Task requirements | Using the data that follows, return exactly the lines from the one that contains "ωB97M-V/C-PCM//B3LYP-D4 with no outer waters gives" through the one that contains "ωB97M-V/C-PCM//B3LYP-D4 with no outer waters predicts", ends included.

Materials provided |

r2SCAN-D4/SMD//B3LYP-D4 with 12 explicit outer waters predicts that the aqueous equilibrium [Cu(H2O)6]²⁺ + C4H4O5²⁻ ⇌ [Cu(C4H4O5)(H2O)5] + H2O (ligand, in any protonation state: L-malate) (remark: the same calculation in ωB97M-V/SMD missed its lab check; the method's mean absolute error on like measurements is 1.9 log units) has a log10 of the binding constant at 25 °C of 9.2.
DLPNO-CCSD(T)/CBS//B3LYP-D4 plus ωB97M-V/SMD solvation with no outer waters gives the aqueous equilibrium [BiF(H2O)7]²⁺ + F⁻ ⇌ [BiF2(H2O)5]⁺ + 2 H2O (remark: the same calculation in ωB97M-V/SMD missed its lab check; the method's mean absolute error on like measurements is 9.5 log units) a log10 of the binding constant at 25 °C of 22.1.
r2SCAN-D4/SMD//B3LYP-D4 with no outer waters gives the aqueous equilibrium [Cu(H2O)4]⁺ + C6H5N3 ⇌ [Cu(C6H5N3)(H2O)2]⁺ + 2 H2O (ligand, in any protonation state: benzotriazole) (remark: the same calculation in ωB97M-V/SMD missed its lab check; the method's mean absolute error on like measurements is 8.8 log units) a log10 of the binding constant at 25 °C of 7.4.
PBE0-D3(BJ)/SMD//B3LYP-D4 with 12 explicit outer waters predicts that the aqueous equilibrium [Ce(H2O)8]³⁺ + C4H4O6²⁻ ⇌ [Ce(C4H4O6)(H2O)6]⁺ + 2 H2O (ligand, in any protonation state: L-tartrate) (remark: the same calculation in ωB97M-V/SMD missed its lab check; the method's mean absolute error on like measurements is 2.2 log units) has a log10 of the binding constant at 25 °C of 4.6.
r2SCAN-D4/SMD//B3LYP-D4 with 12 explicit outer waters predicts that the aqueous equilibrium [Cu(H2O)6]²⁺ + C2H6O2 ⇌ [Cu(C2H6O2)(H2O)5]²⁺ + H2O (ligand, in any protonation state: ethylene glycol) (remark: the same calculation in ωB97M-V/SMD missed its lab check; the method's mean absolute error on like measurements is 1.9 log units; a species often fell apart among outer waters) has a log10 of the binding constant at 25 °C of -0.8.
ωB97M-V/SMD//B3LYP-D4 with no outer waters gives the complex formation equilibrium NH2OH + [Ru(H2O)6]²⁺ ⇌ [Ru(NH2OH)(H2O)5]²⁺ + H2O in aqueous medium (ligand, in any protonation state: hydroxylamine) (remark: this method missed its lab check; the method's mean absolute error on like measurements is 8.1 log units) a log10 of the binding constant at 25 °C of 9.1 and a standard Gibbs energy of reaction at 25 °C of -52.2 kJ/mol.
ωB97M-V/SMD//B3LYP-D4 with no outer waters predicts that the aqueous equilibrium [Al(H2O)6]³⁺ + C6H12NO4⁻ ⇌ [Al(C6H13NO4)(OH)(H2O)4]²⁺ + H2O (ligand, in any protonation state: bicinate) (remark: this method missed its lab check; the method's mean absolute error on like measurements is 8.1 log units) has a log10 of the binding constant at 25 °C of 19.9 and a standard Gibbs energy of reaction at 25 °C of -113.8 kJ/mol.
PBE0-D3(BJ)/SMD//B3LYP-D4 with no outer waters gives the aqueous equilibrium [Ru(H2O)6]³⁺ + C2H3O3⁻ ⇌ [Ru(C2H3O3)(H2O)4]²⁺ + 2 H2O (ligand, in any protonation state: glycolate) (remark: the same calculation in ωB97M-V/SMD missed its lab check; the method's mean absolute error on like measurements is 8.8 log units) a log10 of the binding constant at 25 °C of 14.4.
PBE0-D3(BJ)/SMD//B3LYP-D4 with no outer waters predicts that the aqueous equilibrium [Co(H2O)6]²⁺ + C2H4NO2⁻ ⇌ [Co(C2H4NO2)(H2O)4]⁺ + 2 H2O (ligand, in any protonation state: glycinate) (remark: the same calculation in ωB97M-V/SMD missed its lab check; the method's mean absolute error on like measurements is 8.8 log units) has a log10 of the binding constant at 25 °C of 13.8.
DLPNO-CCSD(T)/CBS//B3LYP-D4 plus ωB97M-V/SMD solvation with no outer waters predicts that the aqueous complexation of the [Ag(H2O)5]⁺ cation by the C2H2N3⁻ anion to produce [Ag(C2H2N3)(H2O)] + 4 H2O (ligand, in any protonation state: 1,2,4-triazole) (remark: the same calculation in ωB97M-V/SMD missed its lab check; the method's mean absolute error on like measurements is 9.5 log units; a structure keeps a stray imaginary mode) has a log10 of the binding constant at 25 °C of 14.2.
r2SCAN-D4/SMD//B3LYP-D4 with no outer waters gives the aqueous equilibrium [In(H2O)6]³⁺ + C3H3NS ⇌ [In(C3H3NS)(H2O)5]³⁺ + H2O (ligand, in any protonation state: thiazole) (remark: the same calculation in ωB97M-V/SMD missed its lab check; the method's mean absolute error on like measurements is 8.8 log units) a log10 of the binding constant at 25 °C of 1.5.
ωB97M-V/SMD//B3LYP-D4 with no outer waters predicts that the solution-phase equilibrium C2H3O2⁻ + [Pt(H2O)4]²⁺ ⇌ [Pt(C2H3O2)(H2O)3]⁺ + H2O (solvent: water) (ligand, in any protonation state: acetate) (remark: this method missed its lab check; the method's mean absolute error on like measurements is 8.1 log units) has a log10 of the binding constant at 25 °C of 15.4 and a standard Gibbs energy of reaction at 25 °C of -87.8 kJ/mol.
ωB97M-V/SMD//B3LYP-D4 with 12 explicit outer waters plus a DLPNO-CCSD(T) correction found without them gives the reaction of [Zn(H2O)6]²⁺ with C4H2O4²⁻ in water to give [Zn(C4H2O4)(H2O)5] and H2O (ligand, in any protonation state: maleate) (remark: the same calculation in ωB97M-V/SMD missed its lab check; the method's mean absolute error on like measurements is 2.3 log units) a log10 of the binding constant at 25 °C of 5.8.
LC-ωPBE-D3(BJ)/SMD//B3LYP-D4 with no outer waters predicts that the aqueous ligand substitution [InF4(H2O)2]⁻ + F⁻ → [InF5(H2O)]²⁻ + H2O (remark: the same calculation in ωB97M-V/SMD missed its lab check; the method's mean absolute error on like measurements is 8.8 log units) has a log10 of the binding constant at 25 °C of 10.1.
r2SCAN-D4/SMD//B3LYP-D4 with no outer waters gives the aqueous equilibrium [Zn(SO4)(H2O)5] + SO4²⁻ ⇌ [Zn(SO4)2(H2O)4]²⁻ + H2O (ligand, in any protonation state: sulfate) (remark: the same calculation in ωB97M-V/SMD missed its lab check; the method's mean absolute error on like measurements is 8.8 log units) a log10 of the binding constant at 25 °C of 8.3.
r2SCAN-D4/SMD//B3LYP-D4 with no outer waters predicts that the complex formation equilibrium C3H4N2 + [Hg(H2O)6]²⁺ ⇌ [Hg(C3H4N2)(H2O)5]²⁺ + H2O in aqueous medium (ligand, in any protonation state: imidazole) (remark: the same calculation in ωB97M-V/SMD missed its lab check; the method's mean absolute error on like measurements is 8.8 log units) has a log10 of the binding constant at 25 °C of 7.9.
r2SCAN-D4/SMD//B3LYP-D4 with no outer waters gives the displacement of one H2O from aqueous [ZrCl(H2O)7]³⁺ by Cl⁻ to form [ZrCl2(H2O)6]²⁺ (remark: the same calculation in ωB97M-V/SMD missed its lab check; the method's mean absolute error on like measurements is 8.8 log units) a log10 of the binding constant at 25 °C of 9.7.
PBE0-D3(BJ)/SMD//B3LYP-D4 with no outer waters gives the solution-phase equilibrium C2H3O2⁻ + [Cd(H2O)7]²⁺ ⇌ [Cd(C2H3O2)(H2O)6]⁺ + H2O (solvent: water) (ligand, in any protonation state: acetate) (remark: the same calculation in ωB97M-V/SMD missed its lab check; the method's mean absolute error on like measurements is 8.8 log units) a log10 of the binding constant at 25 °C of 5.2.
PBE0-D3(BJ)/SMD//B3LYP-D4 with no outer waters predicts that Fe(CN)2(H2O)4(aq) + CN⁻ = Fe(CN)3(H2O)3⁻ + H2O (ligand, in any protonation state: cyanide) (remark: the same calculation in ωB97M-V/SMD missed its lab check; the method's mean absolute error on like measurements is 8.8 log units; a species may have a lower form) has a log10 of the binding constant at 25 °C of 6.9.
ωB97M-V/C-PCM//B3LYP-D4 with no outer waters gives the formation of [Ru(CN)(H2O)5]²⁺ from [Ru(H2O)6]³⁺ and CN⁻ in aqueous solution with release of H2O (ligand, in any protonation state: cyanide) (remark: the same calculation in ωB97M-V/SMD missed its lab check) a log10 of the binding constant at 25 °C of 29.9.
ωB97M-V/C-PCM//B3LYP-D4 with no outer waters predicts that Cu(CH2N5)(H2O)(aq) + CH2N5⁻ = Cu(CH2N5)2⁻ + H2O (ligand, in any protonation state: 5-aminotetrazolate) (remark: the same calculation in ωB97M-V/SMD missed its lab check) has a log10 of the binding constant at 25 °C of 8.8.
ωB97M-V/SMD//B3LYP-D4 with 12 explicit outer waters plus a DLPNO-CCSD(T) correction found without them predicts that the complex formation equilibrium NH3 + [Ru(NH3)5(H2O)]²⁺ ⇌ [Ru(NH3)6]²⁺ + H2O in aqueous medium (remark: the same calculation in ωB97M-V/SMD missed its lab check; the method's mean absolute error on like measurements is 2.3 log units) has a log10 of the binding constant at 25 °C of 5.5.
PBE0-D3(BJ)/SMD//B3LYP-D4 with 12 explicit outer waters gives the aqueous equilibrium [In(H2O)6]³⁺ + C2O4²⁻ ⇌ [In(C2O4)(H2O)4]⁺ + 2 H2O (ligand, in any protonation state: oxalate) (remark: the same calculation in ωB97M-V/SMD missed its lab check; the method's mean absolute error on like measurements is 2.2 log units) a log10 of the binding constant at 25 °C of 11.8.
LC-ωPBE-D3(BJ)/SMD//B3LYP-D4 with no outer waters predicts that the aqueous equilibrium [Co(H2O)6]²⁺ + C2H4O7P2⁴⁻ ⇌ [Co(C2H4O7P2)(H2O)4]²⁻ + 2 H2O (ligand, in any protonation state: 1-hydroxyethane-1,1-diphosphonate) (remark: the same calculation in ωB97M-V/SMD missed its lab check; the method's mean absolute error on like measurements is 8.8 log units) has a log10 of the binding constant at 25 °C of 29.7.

Problem solution |
ωB97M-V/C-PCM//B3LYP-D4 with no outer waters gives the formation of [Ru(CN)(H2O)5]²⁺ from [Ru(H2O)6]³⁺ and CN⁻ in aqueous solution with release of H2O (ligand, in any protonation state: cyanide) (remark: the same calculation in ωB97M-V/SMD missed its lab check) a log10 of the binding constant at 25 °C of 29.9.
ωB97M-V/C-PCM//B3LYP-D4 with no outer waters predicts that Cu(CH2N5)(H2O)(aq) + CH2N5⁻ = Cu(CH2N5)2⁻ + H2O (ligand, in any protonation state: 5-aminotetrazolate) (remark: the same calculation in ωB97M-V/SMD missed its lab check) has a log10 of the binding constant at 25 °C of 8.8.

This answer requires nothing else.